▸ Task to complete
In the entries below, find the line with "Note that the" and print exactly every line from there up to and including the line with "In the case", with no other lines.

[Saved entries]
┌──

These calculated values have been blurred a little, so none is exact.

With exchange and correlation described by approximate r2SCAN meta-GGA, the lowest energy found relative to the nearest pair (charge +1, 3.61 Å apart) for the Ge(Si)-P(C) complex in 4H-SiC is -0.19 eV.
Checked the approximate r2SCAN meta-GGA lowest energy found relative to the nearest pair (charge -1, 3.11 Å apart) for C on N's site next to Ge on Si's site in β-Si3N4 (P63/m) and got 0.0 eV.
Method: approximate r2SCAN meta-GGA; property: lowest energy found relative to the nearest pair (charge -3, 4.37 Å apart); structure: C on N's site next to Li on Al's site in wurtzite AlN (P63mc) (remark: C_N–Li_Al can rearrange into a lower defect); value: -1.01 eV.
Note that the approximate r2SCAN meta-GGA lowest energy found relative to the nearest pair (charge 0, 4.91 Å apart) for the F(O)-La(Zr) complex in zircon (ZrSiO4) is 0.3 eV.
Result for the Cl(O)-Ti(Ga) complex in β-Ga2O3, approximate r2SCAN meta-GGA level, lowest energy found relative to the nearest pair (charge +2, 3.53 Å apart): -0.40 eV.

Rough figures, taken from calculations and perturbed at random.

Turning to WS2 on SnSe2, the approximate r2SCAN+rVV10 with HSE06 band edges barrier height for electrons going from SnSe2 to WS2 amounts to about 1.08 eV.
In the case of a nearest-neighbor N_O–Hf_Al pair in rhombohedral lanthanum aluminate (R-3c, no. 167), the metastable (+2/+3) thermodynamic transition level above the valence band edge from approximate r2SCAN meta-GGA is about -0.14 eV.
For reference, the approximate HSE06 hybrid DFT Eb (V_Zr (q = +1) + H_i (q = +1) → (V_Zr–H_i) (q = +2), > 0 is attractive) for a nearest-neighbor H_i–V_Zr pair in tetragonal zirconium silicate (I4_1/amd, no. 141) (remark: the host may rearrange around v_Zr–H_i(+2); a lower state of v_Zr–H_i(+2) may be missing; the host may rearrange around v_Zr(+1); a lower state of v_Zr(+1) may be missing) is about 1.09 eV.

└──

▸ Response to this task
Note that the approximate r2SCAN meta-GGA lowest energy found relative to the nearest pair (charge 0, 4.91 Å apart) for the F(O)-La(Zr) complex in zircon (ZrSiO4) is 0.3 eV.
Result for the Cl(O)-Ti(Ga) complex in β-Ga2O3, approximate r2SCAN meta-GGA level, lowest energy found relative to the nearest pair (charge +2, 3.53 Å apart): -0.40 eV.

Rough figures, taken from calculations and perturbed at random.

Turning to WS2 on SnSe2, the approximate r2SCAN+rVV10 with HSE06 band edges barrier height for electrons going from SnSe2 to WS2 amounts to about 1.08 eV.
In the case of a nearest-neighbor N_O–Hf_Al pair in rhombohedral lanthanum aluminate (R-3c, no. 167), the metastable (+2/+3) thermodynamic transition level above the valence band edge from approximate r2SCAN meta-GGA is about -0.14 eV.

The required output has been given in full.